• _TASK INSTRUCTIONS_:
Among the entries below, how many lines contain the string "gaseous"? Only the number, please.

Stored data
---

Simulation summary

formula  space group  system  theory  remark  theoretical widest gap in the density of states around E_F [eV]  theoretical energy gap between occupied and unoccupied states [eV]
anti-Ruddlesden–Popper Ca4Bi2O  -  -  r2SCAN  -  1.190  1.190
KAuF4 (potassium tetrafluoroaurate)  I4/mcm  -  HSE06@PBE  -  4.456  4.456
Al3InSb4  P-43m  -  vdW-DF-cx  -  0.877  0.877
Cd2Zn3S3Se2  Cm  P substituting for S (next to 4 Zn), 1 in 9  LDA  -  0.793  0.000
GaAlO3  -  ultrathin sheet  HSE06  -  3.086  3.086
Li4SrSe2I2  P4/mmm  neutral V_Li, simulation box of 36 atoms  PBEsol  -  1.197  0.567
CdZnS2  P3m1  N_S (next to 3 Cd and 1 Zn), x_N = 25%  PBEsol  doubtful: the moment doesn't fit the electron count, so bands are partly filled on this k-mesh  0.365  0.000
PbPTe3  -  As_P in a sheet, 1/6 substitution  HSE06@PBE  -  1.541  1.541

---

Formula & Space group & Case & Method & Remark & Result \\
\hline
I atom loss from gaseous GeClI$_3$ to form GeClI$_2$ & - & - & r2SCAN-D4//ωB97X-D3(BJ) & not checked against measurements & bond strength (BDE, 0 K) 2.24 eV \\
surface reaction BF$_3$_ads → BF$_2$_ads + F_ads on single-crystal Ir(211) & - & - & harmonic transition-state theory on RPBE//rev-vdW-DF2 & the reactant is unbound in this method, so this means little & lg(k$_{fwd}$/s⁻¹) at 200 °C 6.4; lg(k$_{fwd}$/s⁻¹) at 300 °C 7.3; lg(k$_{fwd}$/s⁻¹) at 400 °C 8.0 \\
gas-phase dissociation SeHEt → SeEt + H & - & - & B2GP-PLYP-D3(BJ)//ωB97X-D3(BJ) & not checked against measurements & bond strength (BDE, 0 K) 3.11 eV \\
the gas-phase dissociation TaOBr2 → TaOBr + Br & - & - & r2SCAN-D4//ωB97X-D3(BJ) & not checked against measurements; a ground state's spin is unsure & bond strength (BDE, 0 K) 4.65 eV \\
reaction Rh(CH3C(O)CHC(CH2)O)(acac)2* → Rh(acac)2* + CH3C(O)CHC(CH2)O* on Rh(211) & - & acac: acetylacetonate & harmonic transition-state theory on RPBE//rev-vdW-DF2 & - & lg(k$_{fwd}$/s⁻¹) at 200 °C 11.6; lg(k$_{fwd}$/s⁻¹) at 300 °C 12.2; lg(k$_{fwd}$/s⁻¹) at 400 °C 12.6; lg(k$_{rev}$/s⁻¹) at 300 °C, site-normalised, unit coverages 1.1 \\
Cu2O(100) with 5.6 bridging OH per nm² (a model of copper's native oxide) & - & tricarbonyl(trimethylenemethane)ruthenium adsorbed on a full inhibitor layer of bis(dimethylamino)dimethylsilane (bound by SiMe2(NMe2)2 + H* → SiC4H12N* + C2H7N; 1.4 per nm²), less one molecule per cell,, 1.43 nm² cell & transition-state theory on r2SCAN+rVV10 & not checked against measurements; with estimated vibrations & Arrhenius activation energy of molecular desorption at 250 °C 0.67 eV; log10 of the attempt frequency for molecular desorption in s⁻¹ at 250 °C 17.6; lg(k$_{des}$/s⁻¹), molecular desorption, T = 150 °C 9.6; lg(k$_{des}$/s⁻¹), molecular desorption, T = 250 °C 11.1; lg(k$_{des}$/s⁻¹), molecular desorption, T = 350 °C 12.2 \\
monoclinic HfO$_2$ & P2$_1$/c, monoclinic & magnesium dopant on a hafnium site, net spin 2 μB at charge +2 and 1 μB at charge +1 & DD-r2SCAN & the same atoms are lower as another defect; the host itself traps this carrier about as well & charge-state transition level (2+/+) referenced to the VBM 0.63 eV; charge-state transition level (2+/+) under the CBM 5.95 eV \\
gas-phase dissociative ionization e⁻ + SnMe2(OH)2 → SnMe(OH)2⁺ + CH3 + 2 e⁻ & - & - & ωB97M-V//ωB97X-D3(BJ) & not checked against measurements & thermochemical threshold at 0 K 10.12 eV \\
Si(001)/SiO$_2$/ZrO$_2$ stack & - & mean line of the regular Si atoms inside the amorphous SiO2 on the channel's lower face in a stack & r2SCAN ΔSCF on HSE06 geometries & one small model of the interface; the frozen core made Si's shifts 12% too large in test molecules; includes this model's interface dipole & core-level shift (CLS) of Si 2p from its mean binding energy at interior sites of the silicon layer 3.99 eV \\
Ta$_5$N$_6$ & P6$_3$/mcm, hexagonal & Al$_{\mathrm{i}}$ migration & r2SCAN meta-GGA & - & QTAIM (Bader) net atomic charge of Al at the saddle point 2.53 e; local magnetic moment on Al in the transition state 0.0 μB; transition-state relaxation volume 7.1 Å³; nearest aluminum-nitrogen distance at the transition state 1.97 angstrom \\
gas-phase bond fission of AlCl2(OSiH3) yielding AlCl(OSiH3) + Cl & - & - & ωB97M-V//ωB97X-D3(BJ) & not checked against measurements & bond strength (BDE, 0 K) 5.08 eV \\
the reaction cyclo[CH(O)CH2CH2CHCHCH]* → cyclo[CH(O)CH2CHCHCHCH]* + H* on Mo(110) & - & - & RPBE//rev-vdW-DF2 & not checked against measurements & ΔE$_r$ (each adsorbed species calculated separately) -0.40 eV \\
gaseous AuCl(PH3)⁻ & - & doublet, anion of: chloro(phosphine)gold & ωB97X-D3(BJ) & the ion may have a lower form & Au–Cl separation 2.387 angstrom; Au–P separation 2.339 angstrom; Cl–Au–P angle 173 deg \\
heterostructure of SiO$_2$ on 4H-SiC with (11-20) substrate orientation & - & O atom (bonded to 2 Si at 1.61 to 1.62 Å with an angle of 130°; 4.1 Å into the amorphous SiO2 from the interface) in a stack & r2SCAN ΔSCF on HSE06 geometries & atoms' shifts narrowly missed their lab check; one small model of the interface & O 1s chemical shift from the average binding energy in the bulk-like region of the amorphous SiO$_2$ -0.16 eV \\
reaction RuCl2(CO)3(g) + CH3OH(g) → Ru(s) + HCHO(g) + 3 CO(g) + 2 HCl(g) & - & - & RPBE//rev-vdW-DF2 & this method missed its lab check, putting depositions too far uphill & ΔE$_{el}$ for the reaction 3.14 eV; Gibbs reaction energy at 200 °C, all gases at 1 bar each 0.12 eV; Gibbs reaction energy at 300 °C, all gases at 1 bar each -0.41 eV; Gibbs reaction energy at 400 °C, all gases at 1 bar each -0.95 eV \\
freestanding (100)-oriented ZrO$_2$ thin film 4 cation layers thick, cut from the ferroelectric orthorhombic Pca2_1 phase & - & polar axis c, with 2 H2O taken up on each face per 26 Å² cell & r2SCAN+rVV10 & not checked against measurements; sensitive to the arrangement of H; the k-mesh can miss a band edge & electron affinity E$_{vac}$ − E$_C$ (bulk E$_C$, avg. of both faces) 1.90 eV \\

---

• _YOUR RESPONSE_:
2